INSTRUCTIONS TO FOLLOW: Present each line of the entries below that holds the word "compound".

(Stored data)

First-principles data

r2SCAN meta-GGA predicts that H_i at the CoSi₂(001)/Si(001) interface, half plane of Co (impurity sheet density 1.69×10¹⁴ cm⁻²) (remark: an idealized interface; this method failed its lab check) has an electron barrier of 0.55 eV and a hole barrier of 0.23 eV.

r²SCAN run on Cu6AgSn in P-6m2 finished: L* (CIELAB colour) = 86, a* (CIELAB colour) = 6, CIELAB b* = 8, metric chroma C*_ab = 10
glassy nickel-palladium (70 at.% Ni and 30 at.% Pd)
functional: r2SCAN meta-GGA
remark: a learned potential made the glass
mean coordination: 12.2
mean bond length: 2.555 Å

{"compound": "Li₇Co", "space_group": "#225", "method": "GGA-PBEsol", "remark": "not the ground state", "calculated energy gap [eV]": 0.00}
{"compound": "Hg2Be3S4Se", "space_group": "I-4m2", "method": "PET-MAD-S 1.6 (machine-learned potential)", "bulk modulus B [GPa]": 76}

Computed values

C$_{6}$H$_{4}$Te$_{4}$ in P2$_{1}$/c; rVV10 (remark: doubtful: the gap is so narrow that the bands may be inverted); hole mass (harmonic mean over directions): 0.689 m_e
MgHg$_{2}$ZnTe$_{4}$ in Pmm2, -1% uniaxial strain along [001]; r2SCAN; hole mass (harmonic mean over directions): 0.161 m_e; energy relative to the unstrained cell: 0.242 meV/atom; uniaxial stress, positive in tension: -0.254 GPa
First-principles data

amorphous In71Ga23Sn6 oxide / r2SCAN+rVV10 (remark: a learned potential made the glass) / mean Born effective charge (BEC) on gallium atoms: 2.99 e / mean Born effective charge (BEC) on indium atoms: 3.26 e / mean Born effective charge (BEC) on oxygen atoms: -2.12 e / mean Born effective charge (BEC) on tin atoms: 4.00 e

EXERCISE RESULT:
{"compound": "Li₇Co", "space_group": "#225", "method": "GGA-PBEsol", "remark": "not the ground state", "calculated energy gap [eV]": 0.00}
{"compound": "Hg2Be3S4Se", "space_group": "I-4m2", "method": "PET-MAD-S 1.6 (machine-learned potential)", "bulk modulus B [GPa]": 76}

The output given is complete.